▶ Work request: Your answer should be the lines below from the one with "At the r2SCAN+rVV10 level, H2" to the one with "According to HSE06-D3(BJ)//r2SCAN+rVV10, HfCl4", both included, given again exactly and with nothing added.

[Opening Extracted information section]

At the optB88-vdW//r2SCAN+rVV10 level, trichloro(cyclopentadienyl)hafnium adsorbed on clean C54-TiSi2(001) (1.57 nm² surface unit cell) (remark: not checked against measurements; includes a rearrangement of the surface; the slab has a lower form) shows an adsorption energy for molecular (undissociated) adsorption, negative if favorable of -2.86 eV.

According to r2SCAN+rVV10, tetrakis(dimethylamido)hafnium adsorbed on a full inhibitor layer of butanethiol (bound by BuSH + OH* → C4H9S* + H2O; 3.1 per nm²) on amorphous Ta2O5 with 4.7 OH per nm² (1.27 nm² cell) (remark: not checked against measurements; one patch of a glass that a learned potential made; the slab has a lower form) has an adsorption energy for molecular (undissociated) adsorption, negative if favorable of -1.56 eV.

At the optB88-vdW//r2SCAN+rVV10 level, tricarbonyl(trimethylenemethane)ruthenium adsorbed on a full inhibitor layer of trimethoxy(propyl)silane (bound by Si(nPr)(OMe)3 → SiC6H15O3* + ½ H2; 1.9 per nm²), less one molecule per cell, on Ru(0001) (clean surface) (1.57 nm² surface unit cell) (remark: not checked against measurements) shows an adsorption energy for molecular (undissociated) adsorption, negative if favorable of -0.91 eV.

According to ωB97M-V//r2SCAN+rVV10, MoO2Cl2 adsorbed on a full inhibitor layer of butylphosphonic acid (bound by BuPO3H2 + OH* → PC4H10O3* + H2O; 3.4 per nm²), less one molecule per cell, on a-SiO2 with an OH site density of 4.1 sites/nm² (1.45 nm² surface unit cell) (remark: not checked against measurements; one patch of a glass that a learned potential made; the slab has a lower form) has an adsorption energy for molecular (undissociated) adsorption, negative if favorable of -1.26 eV.

At the rev-vdW-DF2//r2SCAN+rVV10 level, tricarbonyl(trimethylenemethane)ruthenium adsorbed on a full inhibitor layer of ethanol (bound by EtOH → C2H5O* + ½ H2; 4.7 per nm²) on Cu(111) (clean surface) (1.48 nm² surface unit cell) (remark: not checked against measurements) shows an adsorption energy for molecular (undissociated) adsorption, negative if favorable of -0.30 eV.

At the r2SCAN+rVV10 level, bis(ethylcyclopentadienyl)ruthenium adsorbed on a full inhibitor layer of (dimethylamino)trimethylsilane (bound by SiMe3(NMe2) + H* → SiC3H9* + C2H7N; 2.8 per nm²) on Cu2O(100) with 5.6 bridging OH per nm² (a model of copper's native oxide) (1.43 nm² cell) (remark: not checked against measurements) shows an adsorption energy for molecular (undissociated) adsorption, negative if favorable of -0.68 eV.

At the HSE06-D3(BJ)//r2SCAN+rVV10 level, dimethylbis(methylcyclopentadienyl)hafnium adsorbed on a full inhibitor layer of (dimethylamino)trimethylsilane (bound by SiMe3(NMe2) + H* → SiC3H9* + C2H7N; 2.5 per nm²), less one molecule per cell, on amorphous HfO2 with 6.7 OH per nm² (1.19 nm² cell) (remark: not checked against measurements; one patch of a glass that a learned potential made) shows an adsorption energy for molecular (undissociated) adsorption, negative if favorable of -1.29 eV.

At the rev-vdW-DF2//r2SCAN+rVV10 level, RuO4 adsorbed on amorphous TiO2 with 4.1 OH per nm² (1.46 nm² cell) (remark: not checked against measurements; one patch of a glass that a learned potential made) shows an adsorption energy for molecular (undissociated) adsorption, negative if favorable of -0.45 eV.

At the r2SCAN+rVV10 level, H2 adsorbed on TiN(111), with a full layer of O in the places of the next N, and H on one O in three, carrying the product of O-H* + RuCp2 → O-Ru(C5H5)* + CpH (0.93 nm² surface unit cell) (remark: not checked against measurements) shows an adsorption energy for molecular (undissociated) adsorption, negative if favorable of -0.11 eV.

According to HSE06-D3(BJ)//r2SCAN+rVV10, H2 adsorbed on amorphous Al2O3 with 7.2 OH per nm², carrying the product of O-H* + MoOCl4 → O-MoOCl3* + HCl (1.11 nm² cell) (remark: not checked against measurements; one patch of a glass that a learned potential made; the slab has a lower form) has an adsorption energy for molecular (undissociated) adsorption, negative if favorable of -0.14 eV.

According to optB88-vdW//r2SCAN+rVV10, GeH4 adsorbed on Si0.5Ge0.5(100)-(2×1) with the dangling bond of each dimer atom saturated by one Cl (1.22 nm² surface unit cell) (remark: not checked against measurements; one random arrangement of the alloy) has an adsorption energy for molecular (undissociated) adsorption, negative if favorable of -0.20 eV.

According to HSE06-D3(BJ)//r2SCAN+rVV10, HfCl4 adsorbed on a full inhibitor layer of trimethoxy(propyl)silane (bound by Si(nPr)(OMe)3 + H* → SiC5H13O2* + CH4O; 2.3 per nm²), less one molecule per cell, on hydroxylated monoclinic ZrO2(-111) facet bearing 4.5 bridging OH groups per square nanometer (1.33 nm² surface unit cell) (remark: not checked against measurements) has an adsorption energy for molecular (undissociated) adsorption, negative if favorable of -3.56 eV.

According to optB88-vdW//r2SCAN+rVV10, methoxo(methyl)bis(methylcyclopentadienyl)hafnium adsorbed on a full inhibitor layer of acetylacetone (enol) (bound by Hacac → C5H7O2* + ½ H2; 2.7 per nm²), less one molecule per cell, on W(110) (clean surface) (1.48 nm² surface unit cell) (remark: not checked against measurements) has an adsorption energy for molecular (undissociated) adsorption, negative if favorable of -1.35 eV.

According to HSE06-D3(BJ)//r2SCAN+rVV10, H2 adsorbed on β-Si3N4(0001) with 6.0 OH and 6.0 NH per nm², carrying the product of Ru(dmbd)(CO)3 → Ru(dmbd)(CO)2* + CO (1.50 nm² cell) (remark: not checked against measurements; the slab has a lower form) has an adsorption energy for molecular (undissociated) adsorption, negative if favorable of -0.10 eV.

At the optB88-vdW//r2SCAN+rVV10 level, HfCl4 adsorbed on a full inhibitor layer of butanethiol (bound by BuSH + OH* → C4H9S* + H2O; 5.2 per nm²) on a-InGaZnO4 with an OH site density of 6.9 sites/nm² (1.16 nm² surface unit cell) (remark: not checked against measurements; one patch of a glass that a learned potential made; the slab has a lower form) shows an adsorption energy for molecular (undissociated) adsorption, negative if favorable of -0.51 eV.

[Closing Extracted information section]

▶ Expected answer:
At the r2SCAN+rVV10 level, H2 adsorbed on TiN(111), with a full layer of O in the places of the next N, and H on one O in three, carrying the product of O-H* + RuCp2 → O-Ru(C5H5)* + CpH (0.93 nm² surface unit cell) (remark: not checked against measurements) shows an adsorption energy for molecular (undissociated) adsorption, negative if favorable of -0.11 eV.

According to HSE06-D3(BJ)//r2SCAN+rVV10, H2 adsorbed on amorphous Al2O3 with 7.2 OH per nm², carrying the product of O-H* + MoOCl4 → O-MoOCl3* + HCl (1.11 nm² cell) (remark: not checked against measurements; one patch of a glass that a learned potential made; the slab has a lower form) has an adsorption energy for molecular (undissociated) adsorption, negative if favorable of -0.14 eV.

According to optB88-vdW//r2SCAN+rVV10, GeH4 adsorbed on Si0.5Ge0.5(100)-(2×1) with the dangling bond of each dimer atom saturated by one Cl (1.22 nm² surface unit cell) (remark: not checked against measurements; one random arrangement of the alloy) has an adsorption energy for molecular (undissociated) adsorption, negative if favorable of -0.20 eV.

According to HSE06-D3(BJ)//r2SCAN+rVV10, HfCl4 adsorbed on a full inhibitor layer of trimethoxy(propyl)silane (bound by Si(nPr)(OMe)3 + H* → SiC5H13O2* + CH4O; 2.3 per nm²), less one molecule per cell, on hydroxylated monoclinic ZrO2(-111) facet bearing 4.5 bridging OH groups per square nanometer (1.33 nm² surface unit cell) (remark: not checked against measurements) has an adsorption energy for molecular (undissociated) adsorption, negative if favorable of -3.56 eV.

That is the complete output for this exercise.